Task to carry out
Pull every line holding the word "result" from the data below and copy it.

Collection entries
| crystal | space group | case | functional | remark | result |
|---|---|---|---|---|---|
| rhombohedral Ga₅Al₂As₆Sb | R3m | neutral Sb self-interstitial, 42-atom cell | HSE | doubtful | total spin magnetic moment of the cell 0.000 μ_B; largest single-site spin moment (m_max) 0.000 μ_B |
| monoclinic ordered In₀.₇₅Al₀.₂₅N | Pm | neutral In vacancy (site 6 of 6), 32-atom cell | r2SCAN+D3(BJ) | - | total spin magnetic moment of the cell 3 μ_B; largest single-site spin moment (m_max) 0.705 μ_B |
| tetragonal MnFeSi₄ | P4/mmm | substitutional Pb on the Si site (next to 4 Mn and 1 Si), 1 in 36 | MS0 | doubtful | total spin magnetic moment of the cell 8.025 μ_B |
| trigonal Ba₃FeSn₂O₉ | P3̄m1 | substitutional Ca on the Ba site (site 2 of 2), 1 in 9 | HISS | - | total spin magnetic moment of the cell 12 μ_B; largest single-site spin moment (m_max) 3.881 μ_B |
| orthorhombic LiMnO₂ | Fddd | substitutional Ag on the Li site, 1 in 8 | optPBE-vdW | - | total spin magnetic moment of the cell 0.001 μ_B; largest single-site spin moment (m_max) 3.476 μ_B |
| rhombohedral Cs₅AuAs₂ | R3̄m | substitutional Ni on the Au site, 1 in 4 | r²SCAN | - | total spin magnetic moment of the cell 1 μ_B; largest single-site spin moment (m_max) 0.763 μ_B |
| trigonal Mg₃Zn₃Se₄Te₂ | P3m1 | substitutional As on the Te site (site 1 of 2), 1 in 6 | r2SCAN+D4 | doubtful: the moment doesn't fit the electron count, so bands are partly filled on this k-mesh | total spin magnetic moment of the cell 0.555 μ_B; largest single-site spin moment (m_max) 0.079 μ_B |
| chalcopyrite AgAlSe₂ | - | substitutional Sb on the Se site, 1 in 16 | r2SCAN+D4 | - | total spin magnetic moment of the cell 1 μ_B; largest single-site spin moment (m_max) 0.261 μ_B |
| Ra2ZrO4 | I4/mmm | neutral Zr vacancy, 35-atom cell | r²SCAN | - | total spin magnetic moment of the cell 4 μ_B; largest single-site spin moment (m_max) 0.816 μ_B |
| MgGd3O | R-3m | Ca substituting for Mg, 1 in 6 | HSE | doubtful: the result may have an error that comes from the set-up or the analysis | total spin magnetic moment of the cell 1.462 μ_B |
| ZnGa2SnN4 | Pmm2 | V substituting for Sn, 1 in 4 | GGA-PBEsol | - | total spin magnetic moment of the cell 0.969 μ_B; largest single-site spin moment (m_max) 0.728 μ_B |
| scheelite-type CaMoO₄ | - | substitutional Lu on the Ca site, 1 in 8 | HSE | - | total spin magnetic moment of the cell 1 μ_B |
| cubic BaSnO3 | Pm-3m | Mo substituting for Sn, 1 in 7 | r2SCAN+rVV10 | - | total spin magnetic moment of the cell 1.926 μ_B |
| MgAl2O4 | I41/amd | Ag substituting for Al, 1 in 8 | r²SCAN | - | total spin magnetic moment of the cell 1.999 μ_B; largest single-site spin moment (m_max) 0.735 μ_B |
| BaCo2F6 | P-31m | Mn substituting for Co, 1 in 6 | PBEsol+SOC | - | total spin magnetic moment of the cell 19.98 μ_B; largest single-site spin moment (m_max) 4.546 μ_B; maximum absolute local orbital moment 0.158 μ_B |
| gamma-K₂CO₃ | - | neutral K vacancy (12-fold site), 24-atom cell | PBEsol+D3 | - | total spin magnetic moment of the cell 1 μ_B; largest single-site spin moment (m_max) 0.131 μ_B |
| Sr2AlNbO6 | Fm-3m | In substituting for Sr, 1 in 8 | rMS-RPBEl | - | total spin magnetic moment of the cell 0.999 μ_B; largest single-site spin moment (m_max) 0.509 μ_B |
| NaBaIrH6 | F-43m | Mn substituting for Ir, 1 in 4 | vdW-DF-C09 | - | total spin magnetic moment of the cell 2 μ_B; largest single-site spin moment (m_max) 1.892 μ_B |
| hexagonal BaAl₂O₄ | P6₃22 | substitutional As on the O site (5-fold site), 12.5% As | r2SCAN+D4 | - | total spin magnetic moment of the cell 1 μ_B; largest single-site spin moment (m_max) 0.460 μ_B |
| tetragonal Ta₄Mn₅Al | P4/mmm | neutral Al vacancy, 40-atom cell | r2SCAN+rVV10 | doubtful | total spin magnetic moment of the cell 18.32 μ_B |
| alpha-KB₃H₈ | - | substitutional Zn on the B site (4-fold site), 8.33% Zn | r²SCAN | - | total spin magnetic moment of the cell 0.999 μ_B; largest single-site spin moment (m_max) 0.191 μ_B |
| trigonal ScGaAlN₃ | P3m1 | substitutional Ti on the Sc site, 1 in 4 | r²SCAN | doubtful: the moment doesn't fit the electron count, so bands are partly filled on this k-mesh | total spin magnetic moment of the cell 0.838 μ_B; largest single-site spin moment (m_max) 0.497 μ_B |
| cubic LiCl | F4̄3m | substitutional Zn on the Li site, 1 in 27 | r2SCAN+rVV10 | - | total spin magnetic moment of the cell 1 μ_B; largest single-site spin moment (m_max) 0.400 μ_B |
| cubic SiC₂N₄ | Pn3̄m | substitutional Co on the C site, 1 in 16 | r²SCAN | - | total spin magnetic moment of the cell 1 μ_B; largest single-site spin moment (m_max) 0.882 μ_B |
| rhombohedral Ga₃Al₄P₆As | R3m | neutral Al vacancy (site 4 of 4), 42-atom cell | r²SCAN | doubtful: the moment doesn't fit the electron count, so bands are partly filled on this k-mesh | total spin magnetic moment of the cell 2.75 μ_B; largest single-site spin moment (m_max) 0.393 μ_B |
| orthorhombic TiBr₂I | Ama2 | neutral Ti on the I site, 32-atom cell | optB88-vdW | doubtful | total spin magnetic moment of the cell 3.008 μ_B |
| SrSi2-type BaSi₂ | - | substitutional Be on the Si site, 12.5% Be | MS0 | - | total spin magnetic moment of the cell 0.001 μ_B; largest single-site spin moment (m_max) 0.000 μ_B |
| zircon LuVO₄ | - | substitutional P on the O site, 12.5% P | GGA-PBEsol | - | total spin magnetic moment of the cell 1 μ_B; largest single-site spin moment (m_max) 0.351 μ_B |
| pyrite-type GeN₂ | Pa3̄ | substitutional Mg on the Ge site, 25% Mg | AM05 | doubtful | total spin magnetic moment of the cell 0.355 μ_B; largest single-site spin moment (m_max) 0.034 μ_B |
| orthorhombic MgO | Ibam | substitutional As on the O site (site 2 of 3), 1 in 24 | r²SCAN | - | total spin magnetic moment of the cell 1 μ_B; largest single-site spin moment (m_max) 0.378 μ_B |
| monoclinic MnSb₄Se₇ | C2/m | substitutional S on the Se site (next to 1 Mn and 3 Sb), 1 in 21 | PBEsol+SOC | not the ground state | total spin magnetic moment of the cell 14.98 μ_B; largest single-site spin moment (m_max) 4.169 μ_B; maximum absolute local orbital moment 0.015 μ_B |
| monoclinic Y₂C₃N₆ | C2/m | substitutional Sm on the Y site, 1 in 6 | GGA-PBEsol | - | total spin magnetic moment of the cell 5 μ_B; largest single-site spin moment (m_max) 5.048 μ_B |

Written response
| crystal | space group | case | functional | remark | result |
| MgGd3O | R-3m | Ca substituting for Mg, 1 in 6 | HSE | doubtful: the result may have an error that comes from the set-up or the analysis | total spin magnetic moment of the cell 1.462 μ_B |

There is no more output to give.